» Exercise prompt:
Your output should contain every record, unchanged.
+-------+
Computed values

formula; symmetry; case; experiment; method; remark; result
monoclinic ScC2; No. 15; -; -; DFT-HSE06; -; formation energy -0.22 eV per atom
orthorhombic V11Fe; No. 71; -; -; r²SCAN+rVV10; -; density of states within about 0.4 eV of the Fermi level 1.301 states/eV per atom
tetragonal Rh2Pt2Ni3Al7; No. 123; -; -; DFT-PBEsol; without LO-TO splitting; highest zone-center phonon frequency 386 cm⁻¹
orthorhombic BaLa2O4; No. 63; -; -; DFT-PBEsol; -; theoretical band gap 2.54 eV
orthorhombic BaCaMnO4; No. 42; -; -; mBJ; -; net magnetic moment 0.00 μB per atom
trigonal Ca3Mg2Cu2P4; No. 164; -; -; DFT-PBEsol; -; formation energy -0.92 eV per atom
La2PtGa10; I4/mmm; -; -; MACE-MPA-0 (machine-learned potential); -; bulk modulus 73 GPa
monoclinic V2ReS6; No. 8; -; -; HSE06+D3(BJ); -; formation energy -1.04 eV per atom
rhombohedral AgCuCl6; No. 148; -; -; DFT (LDA); -; density of states within about 0.2 eV of the Fermi level 0.985 states/eV per atom
cubic Cu6MnO8; No. 225; -; -; DFT (LDA); -; "density of states within about 0.4 eV of the Fermi level 0.611 states/eV per atom; spin polarisation near the Fermi level -0.35 %; largest spin moment on one atom 2.518 μB"
rhombohedral Ba2BiTaO6; No. 148; uniaxially strained by -2.4% along [11-20]; -; DFT-PBEsol; doubtful: the cells may differ in a second way, such as a distortion that only some of them made, so their differences needn't come from the stated change; "hole mass (harmonic mean over directions) 0.417 m_e; energy relative to the unstrained cell -0.029 meV/atom; uniaxial stress, positive in tension -1.329 GPa"
rhombohedral tin disulfide; No. 166; -; SnS2 (CdI2 type (C6), P-3m1): smallest direct gap 2.88 eV (direct transition, optical absorption); B1WC; -; theoretical smallest direct gap 2.413 eV
CrPt2; Immm; -; -; SOGGA; "not the ground state; doubtful"; "density of states within about 0.2 eV of the Fermi level 0.822 states/eV per atom; mean Fermi velocity 3.784 10⁵ m/s"
Pb3SnS2Se2; Pmm2; +1% uniaxial strain along [100]; -; DFT-HSE06; -; theoretical smallest direct gap 0.394 eV
tetragonal SbGaO2Se; No. 99; +0.75% (001) biaxial strain; -; r²SCAN0; -; "onset of strong absorption (10 per μm) 3.848 eV; reflectance at 589 nm 20.82 %; refractive index at 589 nm 2.678; extinction coefficient at 589 nm 0.000; refractive index at 193 nm 2.546; extinction coefficient at 193 nm 1.807"
cubic LiScPdGe; No. 215; -0.5% (111) biaxial strain; -; DFT-r2SCAN; -; "lattice constant a 6.384 Å; density 5.897 g/cm³; mean distance to the nearest neighbour 2.642 Å; strain normal to the (111) plane 0.545 %"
+-------+
» Response to the exercise:
Computed values

formula; symmetry; case; experiment; method; remark; result
monoclinic ScC2; No. 15; -; -; DFT-HSE06; -; formation energy -0.22 eV per atom
orthorhombic V11Fe; No. 71; -; -; r²SCAN+rVV10; -; density of states within about 0.4 eV of the Fermi level 1.301 states/eV per atom
tetragonal Rh2Pt2Ni3Al7; No. 123; -; -; DFT-PBEsol; without LO-TO splitting; highest zone-center phonon frequency 386 cm⁻¹
orthorhombic BaLa2O4; No. 63; -; -; DFT-PBEsol; -; theoretical band gap 2.54 eV
orthorhombic BaCaMnO4; No. 42; -; -; mBJ; -; net magnetic moment 0.00 μB per atom
trigonal Ca3Mg2Cu2P4; No. 164; -; -; DFT-PBEsol; -; formation energy -0.92 eV per atom
La2PtGa10; I4/mmm; -; -; MACE-MPA-0 (machine-learned potential); -; bulk modulus 73 GPa
monoclinic V2ReS6; No. 8; -; -; HSE06+D3(BJ); -; formation energy -1.04 eV per atom
rhombohedral AgCuCl6; No. 148; -; -; DFT (LDA); -; density of states within about 0.2 eV of the Fermi level 0.985 states/eV per atom
cubic Cu6MnO8; No. 225; -; -; DFT (LDA); -; "density of states within about 0.4 eV of the Fermi level 0.611 states/eV per atom; spin polarisation near the Fermi level -0.35 %; largest spin moment on one atom 2.518 μB"
rhombohedral Ba2BiTaO6; No. 148; uniaxially strained by -2.4% along [11-20]; -; DFT-PBEsol; doubtful: the cells may differ in a second way, such as a distortion that only some of them made, so their differences needn't come from the stated change; "hole mass (harmonic mean over directions) 0.417 m_e; energy relative to the unstrained cell -0.029 meV/atom; uniaxial stress, positive in tension -1.329 GPa"
rhombohedral tin disulfide; No. 166; -; SnS2 (CdI2 type (C6), P-3m1): smallest direct gap 2.88 eV (direct transition, optical absorption); B1WC; -; theoretical smallest direct gap 2.413 eV
CrPt2; Immm; -; -; SOGGA; "not the ground state; doubtful"; "density of states within about 0.2 eV of the Fermi level 0.822 states/eV per atom; mean Fermi velocity 3.784 10⁵ m/s"
Pb3SnS2Se2; Pmm2; +1% uniaxial strain along [100]; -; DFT-HSE06; -; theoretical smallest direct gap 0.394 eV
tetragonal SbGaO2Se; No. 99; +0.75% (001) biaxial strain; -; r²SCAN0; -; "onset of strong absorption (10 per μm) 3.848 eV; reflectance at 589 nm 20.82 %; refractive index at 589 nm 2.678; extinction coefficient at 589 nm 0.000; refractive index at 193 nm 2.546; extinction coefficient at 193 nm 1.807"
cubic LiScPdGe; No. 215; -0.5% (111) biaxial strain; -; DFT-r2SCAN; -; "lattice constant a 6.384 Å; density 5.897 g/cm³; mean distance to the nearest neighbour 2.642 Å; strain normal to the (111) plane 0.545 %"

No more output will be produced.